WORK INSTRUCTIONS —
Reproduce exactly the lines below from the one containing "Q: What does r²SCAN+D4" through the one containing "directions 2.783 m_0", including both, and nothing else.

(Extracted records)
· · ·

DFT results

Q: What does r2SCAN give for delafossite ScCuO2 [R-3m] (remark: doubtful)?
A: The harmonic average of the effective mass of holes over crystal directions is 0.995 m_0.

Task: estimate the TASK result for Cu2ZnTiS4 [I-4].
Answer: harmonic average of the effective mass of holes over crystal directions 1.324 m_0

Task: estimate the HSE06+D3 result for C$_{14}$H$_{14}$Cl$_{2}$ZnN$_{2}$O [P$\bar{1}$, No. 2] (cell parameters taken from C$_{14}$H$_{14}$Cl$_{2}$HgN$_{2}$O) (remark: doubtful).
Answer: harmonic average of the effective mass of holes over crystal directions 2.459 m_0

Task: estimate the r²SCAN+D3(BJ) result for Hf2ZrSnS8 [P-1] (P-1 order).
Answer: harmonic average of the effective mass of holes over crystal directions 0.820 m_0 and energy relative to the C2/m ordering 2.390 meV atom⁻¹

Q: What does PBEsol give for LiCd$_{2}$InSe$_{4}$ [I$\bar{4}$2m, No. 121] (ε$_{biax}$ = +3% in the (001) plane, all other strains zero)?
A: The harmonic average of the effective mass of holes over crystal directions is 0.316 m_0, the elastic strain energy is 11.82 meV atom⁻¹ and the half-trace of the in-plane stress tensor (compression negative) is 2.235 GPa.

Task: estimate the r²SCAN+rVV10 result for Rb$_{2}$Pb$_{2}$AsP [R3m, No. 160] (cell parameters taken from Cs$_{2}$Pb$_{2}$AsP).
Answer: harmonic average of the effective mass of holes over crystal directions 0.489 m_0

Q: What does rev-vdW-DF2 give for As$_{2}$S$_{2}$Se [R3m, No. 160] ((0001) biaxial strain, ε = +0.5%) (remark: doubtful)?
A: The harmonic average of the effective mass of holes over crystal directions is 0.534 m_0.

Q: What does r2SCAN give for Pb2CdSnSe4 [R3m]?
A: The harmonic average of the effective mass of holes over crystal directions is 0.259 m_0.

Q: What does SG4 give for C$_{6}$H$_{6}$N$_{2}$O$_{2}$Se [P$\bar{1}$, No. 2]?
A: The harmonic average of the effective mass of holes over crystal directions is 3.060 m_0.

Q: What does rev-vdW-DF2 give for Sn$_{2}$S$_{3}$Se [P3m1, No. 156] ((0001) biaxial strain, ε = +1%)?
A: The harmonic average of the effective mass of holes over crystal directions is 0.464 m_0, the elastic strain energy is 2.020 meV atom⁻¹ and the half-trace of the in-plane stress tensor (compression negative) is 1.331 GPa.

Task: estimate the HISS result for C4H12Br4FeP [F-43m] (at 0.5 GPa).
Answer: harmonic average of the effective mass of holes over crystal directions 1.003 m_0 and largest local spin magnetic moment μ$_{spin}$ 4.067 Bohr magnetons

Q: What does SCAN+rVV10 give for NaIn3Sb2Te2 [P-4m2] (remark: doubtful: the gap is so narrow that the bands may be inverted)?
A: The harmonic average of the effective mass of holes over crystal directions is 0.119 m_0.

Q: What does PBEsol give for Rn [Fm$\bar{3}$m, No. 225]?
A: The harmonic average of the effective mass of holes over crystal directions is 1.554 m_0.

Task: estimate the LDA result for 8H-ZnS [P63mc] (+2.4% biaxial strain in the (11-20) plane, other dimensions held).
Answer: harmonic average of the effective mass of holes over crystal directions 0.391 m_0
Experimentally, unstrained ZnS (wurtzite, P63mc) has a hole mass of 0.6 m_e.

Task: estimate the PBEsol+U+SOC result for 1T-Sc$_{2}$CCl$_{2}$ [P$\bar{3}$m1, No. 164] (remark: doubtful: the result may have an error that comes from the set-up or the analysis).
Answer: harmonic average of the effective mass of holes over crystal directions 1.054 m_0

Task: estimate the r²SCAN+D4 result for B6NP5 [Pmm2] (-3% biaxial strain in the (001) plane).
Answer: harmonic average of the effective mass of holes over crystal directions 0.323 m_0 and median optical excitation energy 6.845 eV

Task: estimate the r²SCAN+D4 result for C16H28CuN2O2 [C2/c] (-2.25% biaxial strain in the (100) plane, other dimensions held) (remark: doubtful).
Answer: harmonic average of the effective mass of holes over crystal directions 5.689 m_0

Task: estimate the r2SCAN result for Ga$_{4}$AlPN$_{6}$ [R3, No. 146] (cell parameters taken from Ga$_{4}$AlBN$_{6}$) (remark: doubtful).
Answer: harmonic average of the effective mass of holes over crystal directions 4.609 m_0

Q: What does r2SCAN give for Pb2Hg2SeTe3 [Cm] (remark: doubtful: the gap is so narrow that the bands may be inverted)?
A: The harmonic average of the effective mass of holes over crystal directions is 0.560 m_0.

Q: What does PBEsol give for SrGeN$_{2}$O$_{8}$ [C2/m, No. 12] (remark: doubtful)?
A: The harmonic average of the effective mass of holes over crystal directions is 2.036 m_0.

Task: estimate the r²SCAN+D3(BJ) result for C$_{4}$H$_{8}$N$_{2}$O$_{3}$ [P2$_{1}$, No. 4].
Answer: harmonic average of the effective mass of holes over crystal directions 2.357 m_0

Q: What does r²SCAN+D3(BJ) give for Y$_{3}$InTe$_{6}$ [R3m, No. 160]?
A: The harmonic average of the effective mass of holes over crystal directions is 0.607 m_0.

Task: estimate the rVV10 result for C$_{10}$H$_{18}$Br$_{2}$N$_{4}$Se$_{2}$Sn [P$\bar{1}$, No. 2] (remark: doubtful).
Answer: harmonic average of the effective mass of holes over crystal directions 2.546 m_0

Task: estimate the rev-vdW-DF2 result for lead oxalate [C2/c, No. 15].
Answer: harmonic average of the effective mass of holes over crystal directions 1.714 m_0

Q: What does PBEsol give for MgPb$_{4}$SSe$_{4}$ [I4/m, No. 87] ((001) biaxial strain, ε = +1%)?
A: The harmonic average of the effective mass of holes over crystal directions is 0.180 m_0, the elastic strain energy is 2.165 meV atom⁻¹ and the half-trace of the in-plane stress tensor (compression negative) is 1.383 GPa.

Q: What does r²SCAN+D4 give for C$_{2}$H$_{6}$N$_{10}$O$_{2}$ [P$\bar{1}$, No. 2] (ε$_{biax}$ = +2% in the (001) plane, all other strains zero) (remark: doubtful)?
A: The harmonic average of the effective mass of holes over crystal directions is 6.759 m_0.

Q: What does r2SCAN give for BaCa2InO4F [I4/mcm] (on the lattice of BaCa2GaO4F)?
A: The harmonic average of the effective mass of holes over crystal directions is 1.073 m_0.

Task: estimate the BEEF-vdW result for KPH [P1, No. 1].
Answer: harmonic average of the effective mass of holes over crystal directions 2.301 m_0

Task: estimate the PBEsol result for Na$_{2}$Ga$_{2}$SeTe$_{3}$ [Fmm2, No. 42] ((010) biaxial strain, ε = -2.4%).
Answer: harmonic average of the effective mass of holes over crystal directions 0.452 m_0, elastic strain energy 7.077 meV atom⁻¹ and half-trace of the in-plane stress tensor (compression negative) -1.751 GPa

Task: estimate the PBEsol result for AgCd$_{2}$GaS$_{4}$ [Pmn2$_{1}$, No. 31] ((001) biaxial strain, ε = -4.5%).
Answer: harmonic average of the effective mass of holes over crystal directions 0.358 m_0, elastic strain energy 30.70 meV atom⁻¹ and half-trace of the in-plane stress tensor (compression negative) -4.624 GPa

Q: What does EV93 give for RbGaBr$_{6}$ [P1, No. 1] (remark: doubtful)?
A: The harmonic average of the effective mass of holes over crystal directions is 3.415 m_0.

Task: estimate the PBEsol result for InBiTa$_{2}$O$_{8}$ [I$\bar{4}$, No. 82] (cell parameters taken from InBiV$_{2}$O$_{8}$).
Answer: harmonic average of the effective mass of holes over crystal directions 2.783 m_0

· · ·

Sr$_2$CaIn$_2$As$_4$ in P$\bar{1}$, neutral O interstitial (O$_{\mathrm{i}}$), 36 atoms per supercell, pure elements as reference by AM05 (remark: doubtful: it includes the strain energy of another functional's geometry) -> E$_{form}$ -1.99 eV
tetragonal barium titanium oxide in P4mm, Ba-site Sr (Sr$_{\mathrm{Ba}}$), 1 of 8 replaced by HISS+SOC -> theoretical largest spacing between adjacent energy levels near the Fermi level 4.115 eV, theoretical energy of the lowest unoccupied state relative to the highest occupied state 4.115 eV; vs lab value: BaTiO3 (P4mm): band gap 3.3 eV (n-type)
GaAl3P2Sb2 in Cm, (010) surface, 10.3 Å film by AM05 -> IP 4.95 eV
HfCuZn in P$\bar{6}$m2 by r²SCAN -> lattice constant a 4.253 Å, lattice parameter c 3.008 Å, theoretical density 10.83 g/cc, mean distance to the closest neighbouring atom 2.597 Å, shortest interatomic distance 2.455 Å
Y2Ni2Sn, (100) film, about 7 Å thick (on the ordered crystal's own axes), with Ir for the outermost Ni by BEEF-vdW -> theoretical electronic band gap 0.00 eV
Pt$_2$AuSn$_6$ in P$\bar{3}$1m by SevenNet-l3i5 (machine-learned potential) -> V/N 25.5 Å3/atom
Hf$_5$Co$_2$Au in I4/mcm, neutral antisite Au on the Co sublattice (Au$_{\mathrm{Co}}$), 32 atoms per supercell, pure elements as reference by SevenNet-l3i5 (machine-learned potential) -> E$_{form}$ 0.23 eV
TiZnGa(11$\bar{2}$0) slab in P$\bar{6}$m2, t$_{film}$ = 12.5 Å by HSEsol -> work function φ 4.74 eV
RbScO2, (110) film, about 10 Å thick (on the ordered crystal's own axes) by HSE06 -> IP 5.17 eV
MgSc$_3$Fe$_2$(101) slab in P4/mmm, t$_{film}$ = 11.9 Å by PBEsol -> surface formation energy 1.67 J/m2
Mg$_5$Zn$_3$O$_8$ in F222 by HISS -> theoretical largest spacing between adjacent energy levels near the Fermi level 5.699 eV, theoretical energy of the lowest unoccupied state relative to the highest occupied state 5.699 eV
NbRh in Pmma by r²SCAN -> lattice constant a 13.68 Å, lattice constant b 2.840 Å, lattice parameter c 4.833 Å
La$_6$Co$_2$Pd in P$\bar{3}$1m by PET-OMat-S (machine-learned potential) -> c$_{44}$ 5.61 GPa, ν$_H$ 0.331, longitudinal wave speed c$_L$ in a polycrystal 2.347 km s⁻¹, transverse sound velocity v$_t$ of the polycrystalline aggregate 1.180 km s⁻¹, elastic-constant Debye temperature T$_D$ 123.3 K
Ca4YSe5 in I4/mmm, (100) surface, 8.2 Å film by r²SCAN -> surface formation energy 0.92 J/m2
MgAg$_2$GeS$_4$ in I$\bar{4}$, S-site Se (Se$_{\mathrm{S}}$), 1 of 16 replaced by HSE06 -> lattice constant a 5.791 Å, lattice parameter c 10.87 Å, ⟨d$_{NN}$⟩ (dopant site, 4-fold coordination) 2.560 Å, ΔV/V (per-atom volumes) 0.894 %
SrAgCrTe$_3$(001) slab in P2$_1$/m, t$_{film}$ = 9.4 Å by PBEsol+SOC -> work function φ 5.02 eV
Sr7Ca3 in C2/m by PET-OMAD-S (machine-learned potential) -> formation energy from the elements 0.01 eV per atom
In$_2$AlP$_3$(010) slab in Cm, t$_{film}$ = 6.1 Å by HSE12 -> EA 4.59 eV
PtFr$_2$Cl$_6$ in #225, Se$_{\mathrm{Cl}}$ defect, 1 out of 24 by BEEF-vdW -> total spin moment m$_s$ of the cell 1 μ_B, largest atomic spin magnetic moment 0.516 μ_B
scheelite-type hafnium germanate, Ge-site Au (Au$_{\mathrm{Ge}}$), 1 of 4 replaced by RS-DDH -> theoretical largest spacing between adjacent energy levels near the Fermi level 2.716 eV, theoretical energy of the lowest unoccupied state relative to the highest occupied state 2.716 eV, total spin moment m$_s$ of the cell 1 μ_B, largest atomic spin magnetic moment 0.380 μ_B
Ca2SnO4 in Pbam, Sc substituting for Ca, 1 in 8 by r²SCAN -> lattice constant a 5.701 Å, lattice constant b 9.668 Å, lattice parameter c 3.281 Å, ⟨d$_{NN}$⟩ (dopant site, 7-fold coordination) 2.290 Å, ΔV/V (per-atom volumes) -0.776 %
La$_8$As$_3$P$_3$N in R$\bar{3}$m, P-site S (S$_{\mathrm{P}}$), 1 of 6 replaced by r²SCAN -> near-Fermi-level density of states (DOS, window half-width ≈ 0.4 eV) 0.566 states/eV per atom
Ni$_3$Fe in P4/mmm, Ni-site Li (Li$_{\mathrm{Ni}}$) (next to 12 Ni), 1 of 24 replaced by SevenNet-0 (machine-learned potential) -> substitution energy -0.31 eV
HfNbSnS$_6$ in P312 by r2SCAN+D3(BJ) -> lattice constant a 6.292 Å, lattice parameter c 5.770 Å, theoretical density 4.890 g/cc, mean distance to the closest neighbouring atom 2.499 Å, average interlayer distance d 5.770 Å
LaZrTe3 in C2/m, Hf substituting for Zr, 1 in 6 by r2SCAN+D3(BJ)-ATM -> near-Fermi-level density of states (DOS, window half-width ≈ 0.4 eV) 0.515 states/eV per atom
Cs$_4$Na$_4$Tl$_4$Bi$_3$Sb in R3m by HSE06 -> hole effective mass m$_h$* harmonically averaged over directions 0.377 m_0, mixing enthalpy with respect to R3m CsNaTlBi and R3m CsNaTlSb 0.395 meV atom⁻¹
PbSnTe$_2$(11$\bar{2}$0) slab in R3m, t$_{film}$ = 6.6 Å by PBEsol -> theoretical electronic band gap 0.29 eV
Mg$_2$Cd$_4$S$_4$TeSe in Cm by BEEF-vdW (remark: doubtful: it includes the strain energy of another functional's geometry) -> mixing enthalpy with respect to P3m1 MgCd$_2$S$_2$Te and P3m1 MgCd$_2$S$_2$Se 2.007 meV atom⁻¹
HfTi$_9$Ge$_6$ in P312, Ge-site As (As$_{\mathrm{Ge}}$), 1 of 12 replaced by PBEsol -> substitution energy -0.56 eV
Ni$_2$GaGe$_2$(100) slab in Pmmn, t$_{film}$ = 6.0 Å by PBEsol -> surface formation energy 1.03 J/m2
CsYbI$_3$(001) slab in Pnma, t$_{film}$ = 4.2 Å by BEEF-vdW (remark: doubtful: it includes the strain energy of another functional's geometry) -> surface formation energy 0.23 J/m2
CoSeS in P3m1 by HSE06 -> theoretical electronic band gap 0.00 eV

· · ·

OUTPUT OF THE EXERCISE —
Q: What does r²SCAN+D4 give for C$_{2}$H$_{6}$N$_{10}$O$_{2}$ [P$\bar{1}$, No. 2] (ε$_{biax}$ = +2% in the (001) plane, all other strains zero) (remark: doubtful)?
A: The harmonic average of the effective mass of holes over crystal directions is 6.759 m_0.

Q: What does r2SCAN give for BaCa2InO4F [I4/mcm] (on the lattice of BaCa2GaO4F)?
A: The harmonic average of the effective mass of holes over crystal directions is 1.073 m_0.

Task: estimate the BEEF-vdW result for KPH [P1, No. 1].
Answer: harmonic average of the effective mass of holes over crystal directions 2.301 m_0

Task: estimate the PBEsol result for Na$_{2}$Ga$_{2}$SeTe$_{3}$ [Fmm2, No. 42] ((010) biaxial strain, ε = -2.4%).
Answer: harmonic average of the effective mass of holes over crystal directions 0.452 m_0, elastic strain energy 7.077 meV atom⁻¹ and half-trace of the in-plane stress tensor (compression negative) -1.751 GPa

Task: estimate the PBEsol result for AgCd$_{2}$GaS$_{4}$ [Pmn2$_{1}$, No. 31] ((001) biaxial strain, ε = -4.5%).
Answer: harmonic average of the effective mass of holes over crystal directions 0.358 m_0, elastic strain energy 30.70 meV atom⁻¹ and half-trace of the in-plane stress tensor (compression negative) -4.624 GPa

Q: What does EV93 give for RbGaBr$_{6}$ [P1, No. 1] (remark: doubtful)?
A: The harmonic average of the effective mass of holes over crystal directions is 3.415 m_0.

Task: estimate the PBEsol result for InBiTa$_{2}$O$_{8}$ [I$\bar{4}$, No. 82] (cell parameters taken from InBiV$_{2}$O$_{8}$).
Answer: harmonic average of the effective mass of holes over crystal directions 2.783 m_0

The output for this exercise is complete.